Using the listing below, set down exactly the lines starting at the line that contains "PBE+D3(BJ) results" and ending at the line that contains "ditantalum nitride &", both included, and no others.
--- Data supplied ---
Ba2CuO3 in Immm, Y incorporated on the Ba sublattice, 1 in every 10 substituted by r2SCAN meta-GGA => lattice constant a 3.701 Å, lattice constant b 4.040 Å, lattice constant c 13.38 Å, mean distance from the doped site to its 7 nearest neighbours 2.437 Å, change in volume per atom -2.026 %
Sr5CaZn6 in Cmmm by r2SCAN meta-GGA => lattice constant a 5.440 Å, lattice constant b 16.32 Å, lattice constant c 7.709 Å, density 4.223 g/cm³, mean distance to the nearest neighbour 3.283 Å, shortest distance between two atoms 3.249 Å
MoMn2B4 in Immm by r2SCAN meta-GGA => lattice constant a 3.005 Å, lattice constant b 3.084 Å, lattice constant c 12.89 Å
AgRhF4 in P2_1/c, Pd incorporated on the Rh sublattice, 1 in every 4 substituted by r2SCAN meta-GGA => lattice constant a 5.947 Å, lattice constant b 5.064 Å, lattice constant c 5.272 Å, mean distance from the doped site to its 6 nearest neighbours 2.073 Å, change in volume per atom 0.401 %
---
--- Data supplied ---
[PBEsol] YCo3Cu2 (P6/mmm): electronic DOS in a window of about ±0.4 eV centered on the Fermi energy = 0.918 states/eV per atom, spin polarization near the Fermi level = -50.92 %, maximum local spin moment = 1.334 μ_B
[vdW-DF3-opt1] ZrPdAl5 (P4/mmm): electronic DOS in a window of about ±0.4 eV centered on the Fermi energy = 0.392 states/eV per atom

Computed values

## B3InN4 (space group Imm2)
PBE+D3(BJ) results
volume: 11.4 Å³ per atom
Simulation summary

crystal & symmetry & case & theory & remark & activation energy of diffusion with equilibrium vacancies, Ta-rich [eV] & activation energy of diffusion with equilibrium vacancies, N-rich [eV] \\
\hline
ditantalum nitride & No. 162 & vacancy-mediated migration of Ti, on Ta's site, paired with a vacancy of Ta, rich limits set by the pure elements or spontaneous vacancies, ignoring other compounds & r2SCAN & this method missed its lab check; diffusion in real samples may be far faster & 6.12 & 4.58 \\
---
> **Result**:
PBE+D3(BJ) results
volume: 11.4 Å³ per atom
Simulation summary

crystal & symmetry & case & theory & remark & activation energy of diffusion with equilibrium vacancies, Ta-rich [eV] & activation energy of diffusion with equilibrium vacancies, N-rich [eV] \\
\hline
ditantalum nitride & No. 162 & vacancy-mediated migration of Ti, on Ta's site, paired with a vacancy of Ta, rich limits set by the pure elements or spontaneous vacancies, ignoring other compounds & r2SCAN & this method missed its lab check; diffusion in real samples may be far faster & 6.12 & 4.58 \\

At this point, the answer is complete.